• _HOW TO COMPLETE THIS TASK_: Write out all the material verbatim, line by line.

• _DATA SUPPLIED_:
• • •
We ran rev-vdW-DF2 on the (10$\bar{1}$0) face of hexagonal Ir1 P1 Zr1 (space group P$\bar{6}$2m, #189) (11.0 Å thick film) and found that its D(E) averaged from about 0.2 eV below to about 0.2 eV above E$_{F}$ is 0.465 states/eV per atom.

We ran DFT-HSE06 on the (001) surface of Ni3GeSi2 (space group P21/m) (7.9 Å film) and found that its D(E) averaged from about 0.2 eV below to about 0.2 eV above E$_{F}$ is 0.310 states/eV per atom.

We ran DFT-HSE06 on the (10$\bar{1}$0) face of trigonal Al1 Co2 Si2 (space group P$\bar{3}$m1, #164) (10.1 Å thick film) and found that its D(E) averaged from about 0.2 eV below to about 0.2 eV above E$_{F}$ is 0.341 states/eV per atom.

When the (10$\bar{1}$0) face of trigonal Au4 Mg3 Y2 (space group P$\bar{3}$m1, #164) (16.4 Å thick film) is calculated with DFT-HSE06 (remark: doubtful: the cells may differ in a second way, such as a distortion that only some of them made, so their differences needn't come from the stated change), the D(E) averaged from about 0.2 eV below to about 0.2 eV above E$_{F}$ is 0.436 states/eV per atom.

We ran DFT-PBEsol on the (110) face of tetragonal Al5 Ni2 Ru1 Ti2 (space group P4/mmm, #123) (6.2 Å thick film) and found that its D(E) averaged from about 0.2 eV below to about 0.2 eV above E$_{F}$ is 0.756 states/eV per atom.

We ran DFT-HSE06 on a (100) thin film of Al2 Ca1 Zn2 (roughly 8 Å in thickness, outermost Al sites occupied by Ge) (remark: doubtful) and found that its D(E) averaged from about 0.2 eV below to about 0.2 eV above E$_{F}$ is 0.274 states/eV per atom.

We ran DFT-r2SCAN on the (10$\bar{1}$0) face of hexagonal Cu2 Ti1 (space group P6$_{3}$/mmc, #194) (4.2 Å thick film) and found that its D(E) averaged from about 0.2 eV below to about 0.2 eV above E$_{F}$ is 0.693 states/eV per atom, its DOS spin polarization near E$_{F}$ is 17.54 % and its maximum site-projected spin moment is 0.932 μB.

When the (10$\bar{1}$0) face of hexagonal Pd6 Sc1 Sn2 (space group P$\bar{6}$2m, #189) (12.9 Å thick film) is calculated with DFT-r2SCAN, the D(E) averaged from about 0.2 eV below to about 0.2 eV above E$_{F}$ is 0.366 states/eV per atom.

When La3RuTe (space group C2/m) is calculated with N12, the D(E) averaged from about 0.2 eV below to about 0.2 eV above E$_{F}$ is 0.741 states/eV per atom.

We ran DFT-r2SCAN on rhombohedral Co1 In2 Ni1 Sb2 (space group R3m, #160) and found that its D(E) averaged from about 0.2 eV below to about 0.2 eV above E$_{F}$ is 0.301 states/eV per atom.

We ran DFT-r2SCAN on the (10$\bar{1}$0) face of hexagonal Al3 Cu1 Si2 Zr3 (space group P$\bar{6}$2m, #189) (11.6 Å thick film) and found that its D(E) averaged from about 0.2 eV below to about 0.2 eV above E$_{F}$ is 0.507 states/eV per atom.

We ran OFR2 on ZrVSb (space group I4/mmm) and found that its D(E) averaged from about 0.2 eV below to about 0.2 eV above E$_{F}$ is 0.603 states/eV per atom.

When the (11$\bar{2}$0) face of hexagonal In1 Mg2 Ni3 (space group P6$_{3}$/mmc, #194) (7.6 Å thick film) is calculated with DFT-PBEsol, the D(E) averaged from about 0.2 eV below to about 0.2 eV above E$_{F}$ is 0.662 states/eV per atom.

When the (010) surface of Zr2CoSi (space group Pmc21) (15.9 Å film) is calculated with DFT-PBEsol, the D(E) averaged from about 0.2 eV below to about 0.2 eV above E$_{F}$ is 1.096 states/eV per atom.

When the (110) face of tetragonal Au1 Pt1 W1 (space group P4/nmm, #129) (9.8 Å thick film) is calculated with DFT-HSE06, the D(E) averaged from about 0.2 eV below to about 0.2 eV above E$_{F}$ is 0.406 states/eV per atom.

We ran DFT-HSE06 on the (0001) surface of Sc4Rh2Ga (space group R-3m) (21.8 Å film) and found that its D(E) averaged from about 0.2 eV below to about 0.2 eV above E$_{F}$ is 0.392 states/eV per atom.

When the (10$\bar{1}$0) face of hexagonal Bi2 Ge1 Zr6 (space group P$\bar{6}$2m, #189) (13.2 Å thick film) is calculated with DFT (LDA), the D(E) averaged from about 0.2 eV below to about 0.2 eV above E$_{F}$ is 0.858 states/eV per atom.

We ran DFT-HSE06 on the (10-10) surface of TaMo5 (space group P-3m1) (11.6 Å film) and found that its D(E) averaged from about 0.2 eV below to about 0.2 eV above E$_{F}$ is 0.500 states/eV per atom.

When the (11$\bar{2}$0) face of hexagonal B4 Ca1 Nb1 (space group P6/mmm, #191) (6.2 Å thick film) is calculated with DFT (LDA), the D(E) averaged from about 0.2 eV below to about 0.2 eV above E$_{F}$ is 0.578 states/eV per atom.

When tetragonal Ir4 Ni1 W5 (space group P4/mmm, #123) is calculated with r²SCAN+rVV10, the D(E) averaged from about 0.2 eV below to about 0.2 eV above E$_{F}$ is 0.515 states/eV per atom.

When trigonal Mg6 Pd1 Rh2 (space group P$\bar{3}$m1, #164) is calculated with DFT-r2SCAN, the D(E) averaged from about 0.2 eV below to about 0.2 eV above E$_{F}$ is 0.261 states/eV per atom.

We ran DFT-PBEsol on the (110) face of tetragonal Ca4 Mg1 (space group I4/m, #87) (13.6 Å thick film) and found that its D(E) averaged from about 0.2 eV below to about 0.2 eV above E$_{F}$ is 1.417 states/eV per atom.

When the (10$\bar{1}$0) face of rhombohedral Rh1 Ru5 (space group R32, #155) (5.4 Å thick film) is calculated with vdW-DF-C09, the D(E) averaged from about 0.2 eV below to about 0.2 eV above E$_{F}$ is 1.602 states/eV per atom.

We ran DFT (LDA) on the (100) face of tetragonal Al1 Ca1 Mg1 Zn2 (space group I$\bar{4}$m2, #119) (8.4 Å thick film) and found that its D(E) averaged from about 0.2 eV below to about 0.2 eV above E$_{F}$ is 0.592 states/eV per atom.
• • •
• _EXERCISE ANSWER_:
We ran rev-vdW-DF2 on the (10$\bar{1}$0) face of hexagonal Ir1 P1 Zr1 (space group P$\bar{6}$2m, #189) (11.0 Å thick film) and found that its D(E) averaged from about 0.2 eV below to about 0.2 eV above E$_{F}$ is 0.465 states/eV per atom.

We ran DFT-HSE06 on the (001) surface of Ni3GeSi2 (space group P21/m) (7.9 Å film) and found that its D(E) averaged from about 0.2 eV below to about 0.2 eV above E$_{F}$ is 0.310 states/eV per atom.

We ran DFT-HSE06 on the (10$\bar{1}$0) face of trigonal Al1 Co2 Si2 (space group P$\bar{3}$m1, #164) (10.1 Å thick film) and found that its D(E) averaged from about 0.2 eV below to about 0.2 eV above E$_{F}$ is 0.341 states/eV per atom.

When the (10$\bar{1}$0) face of trigonal Au4 Mg3 Y2 (space group P$\bar{3}$m1, #164) (16.4 Å thick film) is calculated with DFT-HSE06 (remark: doubtful: the cells may differ in a second way, such as a distortion that only some of them made, so their differences needn't come from the stated change), the D(E) averaged from about 0.2 eV below to about 0.2 eV above E$_{F}$ is 0.436 states/eV per atom.

We ran DFT-PBEsol on the (110) face of tetragonal Al5 Ni2 Ru1 Ti2 (space group P4/mmm, #123) (6.2 Å thick film) and found that its D(E) averaged from about 0.2 eV below to about 0.2 eV above E$_{F}$ is 0.756 states/eV per atom.

We ran DFT-HSE06 on a (100) thin film of Al2 Ca1 Zn2 (roughly 8 Å in thickness, outermost Al sites occupied by Ge) (remark: doubtful) and found that its D(E) averaged from about 0.2 eV below to about 0.2 eV above E$_{F}$ is 0.274 states/eV per atom.

We ran DFT-r2SCAN on the (10$\bar{1}$0) face of hexagonal Cu2 Ti1 (space group P6$_{3}$/mmc, #194) (4.2 Å thick film) and found that its D(E) averaged from about 0.2 eV below to about 0.2 eV above E$_{F}$ is 0.693 states/eV per atom, its DOS spin polarization near E$_{F}$ is 17.54 % and its maximum site-projected spin moment is 0.932 μB.

When the (10$\bar{1}$0) face of hexagonal Pd6 Sc1 Sn2 (space group P$\bar{6}$2m, #189) (12.9 Å thick film) is calculated with DFT-r2SCAN, the D(E) averaged from about 0.2 eV below to about 0.2 eV above E$_{F}$ is 0.366 states/eV per atom.

When La3RuTe (space group C2/m) is calculated with N12, the D(E) averaged from about 0.2 eV below to about 0.2 eV above E$_{F}$ is 0.741 states/eV per atom.

We ran DFT-r2SCAN on rhombohedral Co1 In2 Ni1 Sb2 (space group R3m, #160) and found that its D(E) averaged from about 0.2 eV below to about 0.2 eV above E$_{F}$ is 0.301 states/eV per atom.

We ran DFT-r2SCAN on the (10$\bar{1}$0) face of hexagonal Al3 Cu1 Si2 Zr3 (space group P$\bar{6}$2m, #189) (11.6 Å thick film) and found that its D(E) averaged from about 0.2 eV below to about 0.2 eV above E$_{F}$ is 0.507 states/eV per atom.

We ran OFR2 on ZrVSb (space group I4/mmm) and found that its D(E) averaged from about 0.2 eV below to about 0.2 eV above E$_{F}$ is 0.603 states/eV per atom.

When the (11$\bar{2}$0) face of hexagonal In1 Mg2 Ni3 (space group P6$_{3}$/mmc, #194) (7.6 Å thick film) is calculated with DFT-PBEsol, the D(E) averaged from about 0.2 eV below to about 0.2 eV above E$_{F}$ is 0.662 states/eV per atom.

When the (010) surface of Zr2CoSi (space group Pmc21) (15.9 Å film) is calculated with DFT-PBEsol, the D(E) averaged from about 0.2 eV below to about 0.2 eV above E$_{F}$ is 1.096 states/eV per atom.

When the (110) face of tetragonal Au1 Pt1 W1 (space group P4/nmm, #129) (9.8 Å thick film) is calculated with DFT-HSE06, the D(E) averaged from about 0.2 eV below to about 0.2 eV above E$_{F}$ is 0.406 states/eV per atom.

We ran DFT-HSE06 on the (0001) surface of Sc4Rh2Ga (space group R-3m) (21.8 Å film) and found that its D(E) averaged from about 0.2 eV below to about 0.2 eV above E$_{F}$ is 0.392 states/eV per atom.

When the (10$\bar{1}$0) face of hexagonal Bi2 Ge1 Zr6 (space group P$\bar{6}$2m, #189) (13.2 Å thick film) is calculated with DFT (LDA), the D(E) averaged from about 0.2 eV below to about 0.2 eV above E$_{F}$ is 0.858 states/eV per atom.

We ran DFT-HSE06 on the (10-10) surface of TaMo5 (space group P-3m1) (11.6 Å film) and found that its D(E) averaged from about 0.2 eV below to about 0.2 eV above E$_{F}$ is 0.500 states/eV per atom.

When the (11$\bar{2}$0) face of hexagonal B4 Ca1 Nb1 (space group P6/mmm, #191) (6.2 Å thick film) is calculated with DFT (LDA), the D(E) averaged from about 0.2 eV below to about 0.2 eV above E$_{F}$ is 0.578 states/eV per atom.

When tetragonal Ir4 Ni1 W5 (space group P4/mmm, #123) is calculated with r²SCAN+rVV10, the D(E) averaged from about 0.2 eV below to about 0.2 eV above E$_{F}$ is 0.515 states/eV per atom.

When trigonal Mg6 Pd1 Rh2 (space group P$\bar{3}$m1, #164) is calculated with DFT-r2SCAN, the D(E) averaged from about 0.2 eV below to about 0.2 eV above E$_{F}$ is 0.261 states/eV per atom.

We ran DFT-PBEsol on the (110) face of tetragonal Ca4 Mg1 (space group I4/m, #87) (13.6 Å thick film) and found that its D(E) averaged from about 0.2 eV below to about 0.2 eV above E$_{F}$ is 1.417 states/eV per atom.

When the (10$\bar{1}$0) face of rhombohedral Rh1 Ru5 (space group R32, #155) (5.4 Å thick film) is calculated with vdW-DF-C09, the D(E) averaged from about 0.2 eV below to about 0.2 eV above E$_{F}$ is 1.602 states/eV per atom.

We ran DFT (LDA) on the (100) face of tetragonal Al1 Ca1 Mg1 Zn2 (space group I$\bar{4}$m2, #119) (8.4 Å thick film) and found that its D(E) averaged from about 0.2 eV below to about 0.2 eV above E$_{F}$ is 0.592 states/eV per atom.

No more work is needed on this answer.